WHAT TO PRODUCE
Restate exactly, and only, the lines from the one containing "Within ML-DFT (r2SCAN), TmCuAl" through the end of the entries, keeping both endpoints.

------

Pd<sub>4</sub>CaSi (#191) was studied in ML-DFT (r2SCAN), where its atomic volume equals 17.3 A^3/atom.

Np2Ta3Ge4Ir4C2 (P1) was studied in ML-DFT (r2SCAN), where its atomic volume equals 16.5 A^3/atom.

IrMgBiCuO<sub>6</sub> (#146) was studied in ML-hybrid DFT (HSE06), where its atomic volume equals 11.6 A^3/atom.

Within ML-DFT (r2SCAN), Pt<sub>2</sub>Rh<sub>5</sub>V (#139) is found to have an atomic volume of 14.0 A^3/atom.

Within ML-DFT (r2SCAN), AlW3N5 (P4/nmm) is found to have an atomic volume of 10.25 A^3/atom.

Li2NiSr(PO4)2 (P21/m) was studied in ML-r2SCAN+U, where its atomic volume equals 11.1 A^3/atom.

Within ML-DFT (r2SCAN), LiSrAgAs2 (I-4m2) is found to have an atomic volume of 21.6 A^3/atom.

Within ML-DFT (r2SCAN), Pd<sub>3</sub>Ga<sub>4</sub>Zr<sub>9</sub>Ba<sub>2</sub> (#14) is found to have an atomic volume of 23.1 A^3/atom.

Al<sub>9</sub>PdBa (#194) was studied in ML-DFT (r2SCAN), where its atomic volume equals 19.4 A^3/atom.

La3Al2Si2 (Immm) was studied in ML-DFT (r2SCAN), where its atomic volume equals 25.9 A^3/atom.

Within ML-DFT (r2SCAN), Ti<sub>5</sub>Al<sub>2</sub>Si<sub>2</sub>N<sub>10</sub> (#164) is found to have an atomic volume of 9.92 A^3/atom.

Within ML-r2SCAN+rVV10, MnAl<sub>3</sub>Sb<sub>6</sub> (#57) is found to have an atomic volume of 26.6 A^3/atom.

Within ML-DFT (r2SCAN), PtRhNiNb (#229) is found to have an atomic volume of 14.1 A^3/atom.

Within ML-DFT (r2SCAN), AlLiF<sub>4</sub> (#60) is found to have an atomic volume of 9.53 A^3/atom.

Within ML-DFT (r2SCAN), ordered In<sub>1.5</sub>Ga<sub>4.5</sub>Sn (#71) is found to have an atomic volume of 21.7 A^3/atom.

Within ML-r2SCAN+rVV10, Bi<sub>4</sub>Zr<sub>3</sub>Sr<sub>4</sub>Ba<sub>4</sub>O<sub>24</sub> (#139) is found to have an atomic volume of 14.9 A^3/atom.

Within ML-r2SCAN+rVV10, Sn<sub>4</sub>In<sub>7</sub>Cd<sub>4</sub>CoP<sub>16</sub> (#82) is found to have an atomic volume of 24.5 A^3/atom.

Within ML-DFT (r2SCAN), Zn<sub>5</sub>Cu<sub>4</sub>Au (#123) is found to have an atomic volume of 13.0 A^3/atom.

Within ML-r2SCAN+rVV10, Ca2ZnP2 (Cmc21) is found to have an atomic volume of 21.8 A^3/atom.

Within ML-DFT (r2SCAN), TmCuAl (Pnma) is found to have an atomic volume of 18.3 A^3/atom.

Within ML-DFT (r2SCAN), Pt<sub>2</sub>MgLa (#194) is found to have an atomic volume of 21.4 A^3/atom.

------

PROBLEM SOLUTION
Within ML-DFT (r2SCAN), TmCuAl (Pnma) is found to have an atomic volume of 18.3 A^3/atom.

Within ML-DFT (r2SCAN), Pt<sub>2</sub>MgLa (#194) is found to have an atomic volume of 21.4 A^3/atom.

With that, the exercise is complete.